* [PROBLEM TO SOLVE]: Your task is to copy each line of the material that includes "calculated".

----

GaAlP2 (space group P3m1) (+1.6% uniaxial strain along [0001], other dimensions held) was studied in r²SCAN, where its hole conductivity effective mass (directional harmonic mean) equals 0.333 m_e.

Formula  Space group  System  Method  Change of the net moment by a vacancy [μB]
Hf3Ni3Pt9In  P-6m2  neutral Hf vacancy  r2SCAN  3.35
NaCaMnV2(PO4)3  C2/c  neutral Mn vacancy  r2SCAN+U  3
RbTaTeO$_6$  P4$_1$22  neutral O monovacancy ($\mathrm{V_{O}}$)  HSE06  0.00
Ca$_2$SnGe$_3$O$_9$  P$\bar{1}$  neutral Ge monovacancy ($\mathrm{V_{Ge}}$)  r2SCAN  0.00
AsTe$_3$  R$\bar{3}$m  neutral As monovacancy ($\mathrm{V_{As}}$)  r2SCAN+rVV10  0.00
Ir$_{15}$Ga$_{16}$  R$\bar{3}$m  neutral Ir monovacancy ($\mathrm{V_{Ir}}$)  r2SCAN  0.00
CuPaO4  I4/mcm  neutral O vacancy  r2SCAN  0.67
In$_4$Sb$_3$Se  I$\bar{4}$2m  neutral In monovacancy ($\mathrm{V_{In}}$)  r2SCAN+rVV10  0.00
Nb$_{10}$Co$_2$Pt$_3$  Pnnm  neutral Co monovacancy ($\mathrm{V_{Co}}$)  r2SCAN  1.05
NaHf$_2$N$_3$  P$\bar{3}$m1  neutral N monovacancy ($\mathrm{V_{N}}$)  r2SCAN  0.00
Zr$_3$SnO$_8$  P$\bar{4}$3m  neutral O monovacancy ($\mathrm{V_{O}}$)  r2SCAN  0.00
CdGa$_{32}$Al$_3$N$_{36}$  P3m1  neutral N monovacancy ($\mathrm{V_{N}}$)  r2SCAN  -0.80
HfPd2Ag  I4/mmm  neutral Pd vacancy  r2SCAN  0.00
LuAlO$_3$  Pnma  neutral O monovacancy ($\mathrm{V_{O}}$)  HSE06  0.00
CsScTe2  I4/mcm  neutral Sc vacancy  r2SCAN  1
Ac$_4$Ti$_3$O$_{12}$  R$\bar{3}$  neutral O monovacancy ($\mathrm{V_{O}}$)  r2SCAN  0.00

First-principles data

ZnCaBa4 (#123), (1 0 1) slab, 8.0 Å film by PET-OMat-S (machine-learned potential) → surface energy σ 0.28 J/m^2
SnCu2BeS4 (#121) by r2SCAN → lattice parameter a 5.234 Å, unit-cell edge length c 10.70 Å
Ag14PdPt (#38), Pt_Ag× center (site 2 of 7), 32-atom cell, from the pure elements by r2SCAN+D3(BJ)-ATM (remark: doubtful: it includes the strain energy of another functional's geometry) → formation enthalpy -0.16 eV
AlNi5Pt6 (#12), (1 0 0) slab, 6.5 Å film by PBEsol+SOC → mean density of states in a window of roughly ±0.2 eV centred on E_F 1.422 states/eV per atom, highest spin magnetic moment among all atomic sites 0.704 μB, magnitude of the largest atomic orbital magnetic moment 0.084 μB
ilmenite CdSnO3 (R-3), Be substituting for Cd, 1 in 8 by PBEsol → lattice parameter a 5.427 Å, unit-cell edge length c 15.10 Å, mean distance between the dopant and its 6 nearest neighbours 2.378 Å, change in cell volume per atom -1.018 %
layered perovskite distrontium ruthenate (#139), (0 0 1) slab, 12.7 Å film by HSE06 → work function φ 2.98 eV
Sc4SnC2Se (P-6m2), (11-20) surface, 8.5 Å film by HSE06 → calculated energy gap 0.38 eV
CoAgF4 (#65), Zn_Co center, 1 in 4 by HSE06 (remark: not the ground state) → calculated energy separation between the highest filled and lowest empty states 0.535 eV, total magnetic moment per cell 11 μB, highest spin magnetic moment among all atomic sites 3.253 μB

----

* [YOUR RESPONSE]:
Sc4SnC2Se (P-6m2), (11-20) surface, 8.5 Å film by HSE06 → calculated energy gap 0.38 eV
CoAgF4 (#65), Zn_Co center, 1 in 4 by HSE06 (remark: not the ground state) → calculated energy separation between the highest filled and lowest empty states 0.535 eV, total magnetic moment per cell 11 μB, highest spin magnetic moment among all atomic sites 3.253 μB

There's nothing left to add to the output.